*ABOUT THIS TASK*
Copy exactly the lines of the records below, and only those lines, beginning with the line that contains "O 7.769 2.336 6.717" and ending with the line that contains "O 6.303 3.653 19.735".
=== Begin Enclosure ===
O 4.715 9.703 12.479
Zn 2.857 2.81 12.602
Zn 0.981 5.573 12.863
Zn 6.303 10.814 12.931
O 5.305 3.958 13.155
O 1.043 2.079 13.287
O 1.496 7.481 13.461
O 3.841 1.014 13.561
O 8.253 4.27 13.594
O 10.085 9.993 13.646
O 5.622 6.89 13.69
Zn 0.77 0.157 13.77
O 6.644 1.586 13.784
Ga 8.315 2.404 13.764
Zn 3.866 5.312 13.763
H 4.291 9.211 13.834
O 9.196 6.87 13.898
Zn 10.664 8.112 14.006
Zn 6.556 5.119 14.086
O 7.011 9.48 14.197
O 3.118 3.335 14.579
O 0.129 4.696 14.642
Hf 4.981 2.4 14.676
O 4.116 8.941 14.796
O 9.282 1.41 14.946
Hf 1.233 3.174 15.205
Hf 8.611 10.345 15.164
Zn 3.648 10.849 15.201
Hf 9.298 5.423 15.295
O 1.747 10.378 15.282
O 3.03 6.11 15.359
Hf 2.308 7.988 15.416
Hf 6.407 7.899 15.533
O 7.282 5.972 15.74
O 5.346 4.026 15.919
O 0.38 7.8 15.865
O 8.442 3.754 16.148
O 8.322 8.43 16.108
O 4.828 1.032 16.2
O 0.4 1.793 16.37
O 10.143 10.074 16.412
O 7.65 0.479 16.553
O 5.124 6.751 16.855
Hf 9.083 2.012 17.01
O 2.021 3.827 16.962
O 5.813 9.212 16.964
Hf 3.654 5.067 17.063
O 9.751 6.109 17.187
O 2.707 8.805 17.227
Hf 0.947 10.761 17.166
Hf 9.958 8.139 17.316
Hf 6.806 4.532 17.402
Hf 5.95 0.174 17.711
O 2.132 0.96 18.165
O 7.446 2.727 18.201
O 10.262 3.562 18.172
Hf 4.389 8.096 18.173
O 10.283 0.888 18.336
O 4.995 4.269 18.438
Hf 1.019 2.56 18.51
O 3.083 6.333 18.491
O 0.212 9.409 18.589
O 7.64 5.763 18.773
O 8.703 8.627 18.888
O 4.685 10.015 18.91
O 7.46 0.19 19.084
O 5.19 1.574 19.247
Hf 9.568 5.182 19.239
O 0.371 6.886 19.422
O 2.326 3.844 19.473
Hf 9.319 10.56 19.62
O 5.596 7.512 19.799
Hf 4.237 3.277 20.08
Hf 1.853 5.704 20.222
Hf 7.23 1.997 20.28
Hf 7.628 7.703 20.308
O 8.626 3.671 20.395
Hf 1.032 8.758 20.357
O 0.616 2.034 20.499
O 2.373 10.338 20.514
Hf 4.355 0.006 20.57
O 8.989 1.143 20.815
O 10.92 4.709 20.786
O 2.686 7.628 20.816
O 8.962 6.43 20.962
O 5.94 3.43 21.114
O 10.868 10.332 21.052
O 3.359 1.703 21.169
O 3.695 5.127 21.245
O 8.365 9.491 21.287
O 6.172 0.54 21.444
Hf 10.01 2.76 21.562
Hf 4.695 7.331 21.663
Hf 1.574 0.75 21.789
O 4.688 9.458 21.873
O 10.969 7.968 22.056
O 6.685 8.009 22.171
O 1.427 5.894 22.362
Hf 10.213 5.907 22.517
O 7.901 2.516 22.691
O 5.83 5.878 22.65
Hf 6.546 10.062 22.739
O 10.853 1.168 22.927
Hf 9.904 9.837 22.863
O 1.798 3.263 22.96
Hf 6.597 4.047 22.983
O 1.602 9.732 22.987
O 10.338 3.93 23.222
Hf 3.025 4.683 23.176
O 3.626 7.244 23.388
Hf 1.604 7.717 23.404
O 8.313 5.463 23.473
O 4.677 3.468 23.642
O 8.289 10.851 23.557
O 2.376 0.985 23.757
O 8.876 8.213 23.761
Hf 7.112 7.066 24.085
O 5.733 0.557 24.222
Hf 0.573 2.47 24.462
O 0.02 6.725 24.475
O 6.044 8.864 24.529
Hf 7.792 1.481 24.661
Hf 4.068 1.866 24.845
O 10.771 9.681 24.76
Zn 9.165 4.11 24.922
O 2.52 5.637 24.9
O 7.211 3.549 24.991
Hf 1.842 10.427 24.975
O 9.573 2.065 25.115
O 2.183 8.411 25.238
O 5.615 6.1 25.258
Hf 3.931 7.157 25.495
O 2.418 2.889 25.587
Hf 9.878 8.072 25.639
O 0.011 4.084 25.75
O 3.665 0.009 25.754
O 8.206 6.991 25.901
O 0.834 0.869 26.04
Hf 5.553 10.165 26.073
O 7.285 0.355 26.311
Zn 5.909 4.368 26.251
O 5.124 2.565 26.374
Hf 1.117 5.626 26.408

A periodic cell (Ga11H2Hf40In11O157Zn43), relaxed in r2SCAN:
264
Lattice="11 0 0 0 11 0 0 0 26.5684" pbc="T T T"
O 4.391 8.611 0.178
O 10.983 7.094 0.543
O 2.971 6.464 0.682
In 1.512 2.479 0.843
O 6.78 8.932 0.931
O 9.743 9.465 0.87
Zn 0.191 10.75 1.033
Zn 7.356 7.072 1.1
O 6.201 5.503 1.315
Zn 5.933 1.76 1.433
O 1.318 4.44 1.47
Zn 2.884 8.326 1.523
O 1.875 9.919 1.523
O 5.199 10.951 1.52
In 8.009 10.466 1.584
O 10.892 1.536 2
Zn 4.459 5.973 1.982
Zn 3.356 0.015 2.145
Zn 10.203 7.894 2.172
O 7.83 1.402 2.28
O 2.667 1.81 2.46
Zn 5.545 9.098 2.53
O 5.435 3.174 2.615
O 8.922 4.075 2.638
Ga 9.33 2.312 2.748
Zn 6.949 4.309 2.681
O 8.455 7.214 2.748
O 4.27 7.732 2.919
Zn 1.512 5.12 3.224
O 3.496 5.332 3.587
O 0.144 6.459 3.632
O 7.074 9.919 3.589
Zn 1.01 1.766 3.689
In 3.764 3.141 3.761
O 10.283 9.12 3.908
O 4.033 10.49 3.982
In 9.063 5.658 4.074
Zn 5.806 0.145 4.441
O 1.734 3.443 4.42
Zn 8.232 8.632 4.417
O 9.968 1.805 4.484
O 7.112 4.803 4.613
O 2.219 8.3 4.576
Ga 3.613 6.934 4.652
Zn 10.16 10.877 4.729
Ga 0.433 7.901 4.756
O 5.05 1.945 5.048
O 1.314 0.243 5.061
Ga 2.778 9.974 5.151
Zn 6.391 3.267 5.439
O 8.293 7.137 5.603
O 10.036 4.875 5.802
O 5.054 7.31 5.77
Zn 1.019 4.61 5.869
Zn 9.544 2.989 6.06
O 2.388 5.987 6.098
Zn 6.527 6.06 6.052
O 8.948 10.342 6.138
O 6.017 10.743 6.457
Ga 1.226 1.286 6.61
O 0.141 7.881 6.571
O 7.769 2.336 6.717

O 2.25 1.52 10.371
O 3.232 6.486 10.366
Al 8.517 9.413 10.491
Si 10.343 4.872 10.736
O 6.093 4.428 10.775
O 0.674 3.5 10.879
Si 0.843 7.636 11.177
O 0.798 6.042 11.335
O 7.559 8.201 11.284
Si 1.436 2.271 11.594
Si 4.696 9.927 11.645
O 9.015 4.957 11.656
O 4.628 8.299 11.698
Si 3.48 7.196 11.787
O 10.108 8.374 11.868
O 2.141 8.081 12.06
O 6.141 10.124 12.352
O 3.68 0.234 12.645
O 0.306 1.554 12.556
O 2.598 2.669 12.685
Yb 5.564 4.531 12.726
Si 7.064 8.799 12.679
O 3.741 6.149 13.037
Si 8.858 5.151 13.284
Si 3.756 1.737 13.417
O 5.069 2.629 13.364
O 8.381 9.485 13.386
O 7.356 4.8 13.726
O 6.465 7.824 13.825
O 10.042 4.208 13.912
O 9.304 6.619 13.86
Hf 10.29 8.3 13.854
Si 0.089 1.239 14.152
O 0.777 10.217 14.26
O 1.556 7.7 14.638
Al 3.073 6.699 14.684
O 9.102 1.11 14.78
O 3.991 8.28 14.846
O 3.391 1.143 14.878
Hf 2.656 9.8 14.98
Al 8.243 10.136 15.014
O 0.877 2.234 15.167
Hf 0.645 4.144 15.478
O 2.334 5.258 15.594
O 9.289 8.774 15.584
Hf 5.804 7.878 15.673
O 4.629 6.09 16.025
O 6.798 9.804 15.977
O 9.863 5.364 16.493
O 7.269 6.709 16.615
O 2.588 9.845 16.846
Hf 9.207 7.303 16.924
Yb 6.397 4.941 17.407
Hf 3.375 5.232 17.425
O 4.575 3.636 17.541
O 5.129 8.65 17.516
O 0.957 3.734 17.67
O 0.332 8.472 17.673
O 8.186 3.798 17.846
Al 9.835 4.543 18.143
O 8.326 8.742 18.063
Hf 6.721 9.909 18.098
O 8.513 0.681 18.447
Al 9.774 9.877 18.443
Al 2.264 10.293 18.446
O 0.664 0.603 18.594
O 5.029 6.011 18.615
O 2.563 6.636 18.582
O 6.1 1.284 18.763
O 9.936 6.18 18.854
O 3.035 1.279 18.998
Hf 4.582 2.551 19.248
Hf 4.471 7.801 19.218
Hf 7.897 2.406 19.269
Hf 1.26 2.462 19.25
Hf 0.845 7.491 19.322
O 2.718 8.998 19.623
O 9.858 3.369 19.664
O 2.835 3.716 19.716
O 6.303 3.653 19.735
O 6.051 9 19.772
O 10.099 9.016 19.916
O 1.058 2.453 21.395
O 4.559 2.453 21.392
O 8.062 2.455 21.39
O 1.051 7.704 21.388
O 4.56 7.703 21.388
O 8.07 7.705 21.388
O 1.057 4.979 21.584
O 4.558 4.978 21.584
O 8.059 4.981 21.579
O 1.058 10.232 21.582
O 4.559 10.228 21.583
O 8.061 10.231 21.579
Hf 2.806 3.864 21.878
Hf 6.309 3.865 21.874
Hf 9.807 3.862 21.875
Hf 2.806 9.117 21.871
Hf 6.312 9.116 21.869
Hf 9.809 9.112 21.873
Hf 1.058 1.197 22.977
Hf 4.56 1.2 22.974
Hf 8.061 1.198 22.973
Hf 1.056 6.451 22.972
Hf 4.559 6.45 22.971
Hf 8.061 6.45 22.97
O 6.311 2.492 23.345
O 9.805 2.49 23.349
O 2.805 7.744 23.339
O 6.311 7.743 23.339
O 9.809 0.047 23.4
O 2.808 0.051 23.398
O 6.31 0.051 23.397
O 2.809 2.493 23.35
O 2.807 5.304 23.399
O 6.309 5.303 23.398
O 9.806 5.299 23.4
O 9.809 7.742 23.35

A slab (Al6Hf24O108Si24Yb2), relaxed in r2SCAN:
164
Lattice="10.5 0 0 0 10.5 0 0 0 29" pbc="T T F"
O 3.939 5.173 5.484
O 6.318 6.711 5.461
O 8.316 8.392 5.64
O 1.421 1.264 5.715
O 9.181 1.003 5.781
O 1.202 4.577 5.78
O 3.978 0.631 5.916
O 5.67 9.144 5.948
O 0.269 9.429 5.916
O 8.992 4.563 5.978
O 10.44 6.802 5.987
O 6.534 1.057 6.14
Si 5.37 5.598 6.153
Si 6.825 8.054 6.223
Si 0.126 0.5 6.299
O 6.305 4.277 6.309
Si 9.786 8.22 6.346
Si 2.709 4.539 6.372
Si 10.389 5.257 6.46
Si 5.329 0.082 6.59
Si 2.78 1.459 6.584
O 3.137 3.019 6.669
Si 7.97 1.132 6.863
Si 7.769 4.099 6.968
O 8.038 2.604 7.498
O 4.993 6.322 7.554
O 2.613 5.385 7.756
O 0.086 0.824 7.911
O 7.034 8.044 7.852
O 9.595 8.329 7.962
O 8.042 10.459 7.975
O 2.591 0.856 8.085
O 10.423 5.112 8.095
O 5.168 0.045 8.213
O 7.86 4.992 8.318
Si 8.206 8.943 8.54
Si 3.793 6.082 8.597
Si 1.27 0.757 9.012
O 6.078 2.44 9.126
Si 9.235 4.966 9.187
O 3.594 7.492 9.409
Si 5.501 1 9.473
O 4.237 4.992 9.698
O 1.223 2.147 9.861
O 9.31 3.57 10.091
O 8.115 9.012 10.097
O 1.032 10.051 10.061
O 9.15 6.182 10.24
O 4.135 1.507 10.337
Yb 5.388 3.674 10.588
O 6.228 0.238 10.705
Si 3.419 7.93 10.971
O 1.844 7.858 11.235
O 3.735 9.531 11.271
Si 1.2 2.236 11.446
Si 0.834 9.087 11.389
Al 7.098 9.403 11.409
Si 8.918 2.868 11.489
O 7.409 2.398 11.627
O 9.891 8.396 11.581
Si 3.755 0.608 11.677
Si 9.524 6.837 11.685
O 6.332 7.957 11.827
O 10.12 1.716 11.955
O 1.248 3.71 12.037
O 6.296 5.14 11.992
O 4.113 6.874 12.015
O 2.361 1.369 12.103
O 0.355 6.047 12.173
Si 5.672 6.666 12.467
O 9.135 4.037 12.656
O 1.056 9.908 12.738
O 4.77 0.99 12.832
Al 6.459 1.36 12.767
O 8.46 6.58 12.848
Si 0.237 4.643 12.886
O 7.362 10.333 13.023
Al 7.593 5.148 13.332
Al 0.169 0.578 13.611
O 6.074 6.429 14.031
O 6.506 2.499 14.086
O 0.465 4.664 14.427
O 0.667 1.91 14.582
O 9.639 10.067 14.591
Al 7.852 10.096 14.698
O 7.849 4.676 15.044
O 0.007 7.329 15.528
O 7.863 8.538 15.576
Al 9.651 8.743 15.8
O 7.714 0.913 15.88
Hf 6.903 3.098 15.853
Hf 1.102 5.788 15.893
Yb 6.976 6.537 15.937
Si 1.312 2.196 16.027
O 2.874 6.578 16.024
O 2.122 3.644 16.212
O 2.366 1.012 16.359
O 5.465 4.346 16.377
O 0.08 2.082 17.205
O 9.801 9.604 17.348
Hf 3.809 3.874 17.433
O 5.644 7.24 17.377
O 4.872 2.002 17.476
O 0.263 5.443 17.611
Hf 3.558 7.488 17.622
O 4.393 9.424 17.619
Hf 8.715 0.886 17.657
O 7.616 2.609 17.856
Hf 3.383 0.592 17.997
O 7.693 5.551 17.979
O 1.862 8.329 18.195
O 3.83 5.599 18.347
O 7.163 0.18 18.717
O 2.614 2.737 18.682
Hf 9.439 5.679 18.932
Hf 5.91 5.969 19.026
O 1.75 0.381 19.138
Hf 6.082 2.053 19.101
Hf 5.944 9.051 19.113
Hf 0.428 9.244 19.057
Hf 0.778 2.254 19.185
O 5.329 3.913 19.368
O 9.796 0.679 19.493
O 7.104 7.563 19.525
O 4.735 0.53 19.637
O 9.905 3.839 19.626
O 9.918 7.537 19.579
O 4.517 7.598 19.631
O 0.609 2.236 21.223
O 5.86 2.236 21.225
O 0.61 5.745 21.221
O 5.86 5.742 21.225
O 0.612 9.243 21.222
O 5.861 9.242 21.225
O 3.333 2.246 21.419
O 8.582 2.247 21.418
O 3.333 5.745 21.419
O 8.581 5.746 21.417
O 3.333 9.245 21.418
O 8.584 9.244 21.418
Hf 4.448 0.495 21.708
Hf 9.698 0.495 21.706
Hf 4.447 3.996 21.711
Hf 9.696 3.997 21.708
Hf 4.448 7.496 21.708
Hf 9.698 7.495 21.706
Hf 1.862 2.242 22.807
Hf 7.112 2.243 22.809
Hf 1.861 5.744 22.807
Hf 7.113 5.744 22.809
Hf 1.862 9.244 22.807
Hf 7.114 9.243 22.808
O 0.569 0.495 23.179
O 3.01 0.494 23.232
O 5.82 0.496 23.181
O 8.261 0.494 23.231
O 0.57 3.997 23.177
O 3.01 3.994 23.235
O 5.819 3.994 23.183
O 8.261 3.996 23.235
O 0.569 7.497 23.179
O 3.01 7.494 23.233
O 5.819 7.498 23.181
O 8.261 7.493 23.233

A slab (Al6Hf24O108Si24Yb2), relaxed in r2SCAN:
164
Lattice="10.5 0 0 0 10.5 0 0 0 29" pbc="T T F"

Relaxed structures from a DFT study of these cases:
- a Zn vacancy near the interface of amorphous HfO2 on amorphous InGaZn4O7
- a Zn vacancy with added H near the interface of amorphous HfO2 on amorphous InGaZn4O7

They can include metastable forms and reference structures, such as a clean host or a free molecule. Learned potentials proposed many of the starting structures, and made any amorphous part.

A periodic cell (Ga11Hf40In11O157Zn43, charge +4), relaxed in r2SCAN:
262
Lattice="11 0 0 0 11 0 0 0 26.5684" pbc="T T T"
O 4.416 8.616 0.113
O 10.959 7.126 0.565
O 2.965 6.483 0.658
In 1.42 2.551 0.861
O 9.702 9.488 0.92
O 6.72 8.947 0.977
Zn 0.114 10.808 1.041
Zn 7.328 7.11 1.134
O 6.168 5.545 1.321
O 1.894 9.999 1.252
Zn 2.868 8.377 1.422
Zn 5.912 1.808 1.457
O 1.289 4.508 1.497
O 5.194 10.995 1.485
In 7.975 10.49 1.63
O 10.823 1.579 2.021
Zn 4.403 6.008 1.991
Zn 3.317 0.091 2.06
Zn 10.17 7.919 2.208
O 7.755 1.448 2.291
O 2.598 1.858 2.47
O 5.342 3.273 2.555
Zn 5.476 9.187 2.573
O 8.844 4.118 2.68
Zn 6.888 4.362 2.714
Ga 9.261 2.35 2.783
O 8.405 7.262 2.776
O 4.208 7.799 2.871
Zn 1.443 5.185 3.259
O 3.44 5.424 3.64
O 7.036 9.968 3.602
Zn 0.948 1.843 3.722
O 0.088 6.522 3.661
In 3.681 3.219 3.757
O 4.003 10.534 3.905
O 10.249 9.155 3.95
In 9.019 5.715 4.106
Zn 5.773 0.242 4.407
O 9.917 1.849 4.51
O 1.671 3.525 4.457
Zn 8.205 8.725 4.504
O 7.037 4.871 4.615
Ga 3.611 7.06 4.62
O 2.184 8.359 4.611
Ga 0.401 7.942 4.811
Zn 10.156 10.919 4.762
O 4.994 2.043 4.992
O 1.274 0.319 5.088
Ga 2.75 10.062 5.12
Zn 6.342 3.328 5.477
O 8.19 7.174 5.636
O 5.031 7.426 5.74
O 9.989 4.949 5.839
Zn 0.978 4.645 5.965
Zn 9.512 3.061 6.085
Zn 6.448 6.121 6.085
O 8.91 10.353 6.142
O 2.313 6.048 6.286
O 6.031 10.881 6.414
O 0.082 7.884 6.62
Ga 1.132 1.334 6.67
Zn 4.633 1.311 6.745
O 7.73 2.437 6.697
O 5.261 4.508 6.806
Zn 5.355 9.023 6.8
O 3.377 9.673 6.829
Ga 7.727 0.534 6.911
O 0.353 2.949 6.962
In 9.368 6.537 7.302
O 2.819 1.253 7.415
Zn 3.609 5.212 7.515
=== End Enclosure ===
*EXPECTED OUTPUT*
O 7.769 2.336 6.717

O 2.25 1.52 10.371
O 3.232 6.486 10.366
Al 8.517 9.413 10.491
Si 10.343 4.872 10.736
O 6.093 4.428 10.775
O 0.674 3.5 10.879
Si 0.843 7.636 11.177
O 0.798 6.042 11.335
O 7.559 8.201 11.284
Si 1.436 2.271 11.594
Si 4.696 9.927 11.645
O 9.015 4.957 11.656
O 4.628 8.299 11.698
Si 3.48 7.196 11.787
O 10.108 8.374 11.868
O 2.141 8.081 12.06
O 6.141 10.124 12.352
O 3.68 0.234 12.645
O 0.306 1.554 12.556
O 2.598 2.669 12.685
Yb 5.564 4.531 12.726
Si 7.064 8.799 12.679
O 3.741 6.149 13.037
Si 8.858 5.151 13.284
Si 3.756 1.737 13.417
O 5.069 2.629 13.364
O 8.381 9.485 13.386
O 7.356 4.8 13.726
O 6.465 7.824 13.825
O 10.042 4.208 13.912
O 9.304 6.619 13.86
Hf 10.29 8.3 13.854
Si 0.089 1.239 14.152
O 0.777 10.217 14.26
O 1.556 7.7 14.638
Al 3.073 6.699 14.684
O 9.102 1.11 14.78
O 3.991 8.28 14.846
O 3.391 1.143 14.878
Hf 2.656 9.8 14.98
Al 8.243 10.136 15.014
O 0.877 2.234 15.167
Hf 0.645 4.144 15.478
O 2.334 5.258 15.594
O 9.289 8.774 15.584
Hf 5.804 7.878 15.673
O 4.629 6.09 16.025
O 6.798 9.804 15.977
O 9.863 5.364 16.493
O 7.269 6.709 16.615
O 2.588 9.845 16.846
Hf 9.207 7.303 16.924
Yb 6.397 4.941 17.407
Hf 3.375 5.232 17.425
O 4.575 3.636 17.541
O 5.129 8.65 17.516
O 0.957 3.734 17.67
O 0.332 8.472 17.673
O 8.186 3.798 17.846
Al 9.835 4.543 18.143
O 8.326 8.742 18.063
Hf 6.721 9.909 18.098
O 8.513 0.681 18.447
Al 9.774 9.877 18.443
Al 2.264 10.293 18.446
O 0.664 0.603 18.594
O 5.029 6.011 18.615
O 2.563 6.636 18.582
O 6.1 1.284 18.763
O 9.936 6.18 18.854
O 3.035 1.279 18.998
Hf 4.582 2.551 19.248
Hf 4.471 7.801 19.218
Hf 7.897 2.406 19.269
Hf 1.26 2.462 19.25
Hf 0.845 7.491 19.322
O 2.718 8.998 19.623
O 9.858 3.369 19.664
O 2.835 3.716 19.716
O 6.303 3.653 19.735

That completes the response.